Instructions to follow: Copy each line below in which the string "estimate" occurs.

Material for this exercise:
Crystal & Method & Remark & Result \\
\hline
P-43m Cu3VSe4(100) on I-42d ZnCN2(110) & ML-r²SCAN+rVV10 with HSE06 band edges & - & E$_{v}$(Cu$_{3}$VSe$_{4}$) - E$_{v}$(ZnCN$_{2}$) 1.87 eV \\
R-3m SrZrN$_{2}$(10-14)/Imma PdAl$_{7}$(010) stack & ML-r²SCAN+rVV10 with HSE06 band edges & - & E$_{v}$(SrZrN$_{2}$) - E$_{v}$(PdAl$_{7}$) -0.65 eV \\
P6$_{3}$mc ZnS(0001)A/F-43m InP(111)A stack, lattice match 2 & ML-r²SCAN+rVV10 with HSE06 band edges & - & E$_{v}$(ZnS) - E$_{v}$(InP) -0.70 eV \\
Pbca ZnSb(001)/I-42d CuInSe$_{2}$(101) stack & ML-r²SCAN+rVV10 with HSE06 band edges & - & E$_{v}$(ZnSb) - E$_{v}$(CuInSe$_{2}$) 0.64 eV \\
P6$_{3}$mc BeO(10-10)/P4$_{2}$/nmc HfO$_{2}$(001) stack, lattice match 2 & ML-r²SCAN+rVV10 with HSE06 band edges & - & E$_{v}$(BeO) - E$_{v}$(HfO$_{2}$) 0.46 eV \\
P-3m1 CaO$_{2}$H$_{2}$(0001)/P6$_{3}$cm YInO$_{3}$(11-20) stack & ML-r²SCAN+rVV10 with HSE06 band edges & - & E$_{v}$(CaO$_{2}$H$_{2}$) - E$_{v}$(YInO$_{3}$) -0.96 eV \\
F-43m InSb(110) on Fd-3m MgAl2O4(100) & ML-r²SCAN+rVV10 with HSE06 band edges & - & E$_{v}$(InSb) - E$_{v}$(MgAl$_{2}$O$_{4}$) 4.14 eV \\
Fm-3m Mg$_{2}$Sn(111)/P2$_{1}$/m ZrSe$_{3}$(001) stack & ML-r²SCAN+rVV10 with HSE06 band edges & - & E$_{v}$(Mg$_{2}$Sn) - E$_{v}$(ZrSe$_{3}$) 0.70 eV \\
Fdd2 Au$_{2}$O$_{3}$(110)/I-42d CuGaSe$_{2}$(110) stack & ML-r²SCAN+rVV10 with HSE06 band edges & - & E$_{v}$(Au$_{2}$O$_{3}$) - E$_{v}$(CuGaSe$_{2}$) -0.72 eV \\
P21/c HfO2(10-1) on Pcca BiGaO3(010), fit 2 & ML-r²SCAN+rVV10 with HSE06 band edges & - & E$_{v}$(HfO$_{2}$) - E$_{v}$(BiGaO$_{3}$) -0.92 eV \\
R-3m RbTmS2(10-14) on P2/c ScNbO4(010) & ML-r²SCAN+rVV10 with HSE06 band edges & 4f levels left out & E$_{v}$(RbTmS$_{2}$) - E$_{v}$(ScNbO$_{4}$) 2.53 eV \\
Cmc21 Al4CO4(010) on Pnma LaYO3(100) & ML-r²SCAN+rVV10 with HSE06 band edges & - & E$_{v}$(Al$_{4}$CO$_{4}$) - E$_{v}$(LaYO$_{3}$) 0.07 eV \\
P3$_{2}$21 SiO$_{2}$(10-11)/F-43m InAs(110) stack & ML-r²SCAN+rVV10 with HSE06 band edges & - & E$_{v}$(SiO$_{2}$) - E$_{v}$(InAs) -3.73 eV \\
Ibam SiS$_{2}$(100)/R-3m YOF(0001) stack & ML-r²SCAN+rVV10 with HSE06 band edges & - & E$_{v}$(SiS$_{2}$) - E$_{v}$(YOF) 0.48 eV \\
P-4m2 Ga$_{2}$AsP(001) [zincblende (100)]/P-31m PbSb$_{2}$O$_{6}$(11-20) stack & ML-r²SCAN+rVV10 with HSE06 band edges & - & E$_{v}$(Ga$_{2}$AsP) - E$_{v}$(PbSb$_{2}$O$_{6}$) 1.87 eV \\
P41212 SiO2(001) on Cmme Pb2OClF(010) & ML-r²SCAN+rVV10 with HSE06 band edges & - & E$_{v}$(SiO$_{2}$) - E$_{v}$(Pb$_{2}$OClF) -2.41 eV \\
...
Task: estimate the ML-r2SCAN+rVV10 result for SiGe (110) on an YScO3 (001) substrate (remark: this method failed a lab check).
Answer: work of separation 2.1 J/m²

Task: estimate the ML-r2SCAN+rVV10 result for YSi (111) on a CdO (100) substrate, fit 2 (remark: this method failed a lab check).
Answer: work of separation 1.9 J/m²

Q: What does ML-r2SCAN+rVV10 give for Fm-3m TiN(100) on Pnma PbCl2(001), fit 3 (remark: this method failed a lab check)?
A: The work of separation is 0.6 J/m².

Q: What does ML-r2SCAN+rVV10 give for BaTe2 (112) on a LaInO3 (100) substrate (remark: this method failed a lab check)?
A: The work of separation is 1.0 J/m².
...
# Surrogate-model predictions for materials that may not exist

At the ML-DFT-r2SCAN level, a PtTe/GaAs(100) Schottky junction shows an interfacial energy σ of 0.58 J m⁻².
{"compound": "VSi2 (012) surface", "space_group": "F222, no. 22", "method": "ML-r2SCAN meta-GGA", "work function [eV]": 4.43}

Written reply:
Task: estimate the ML-r2SCAN+rVV10 result for SiGe (110) on an YScO3 (001) substrate (remark: this method failed a lab check).
Task: estimate the ML-r2SCAN+rVV10 result for YSi (111) on a CdO (100) substrate, fit 2 (remark: this method failed a lab check).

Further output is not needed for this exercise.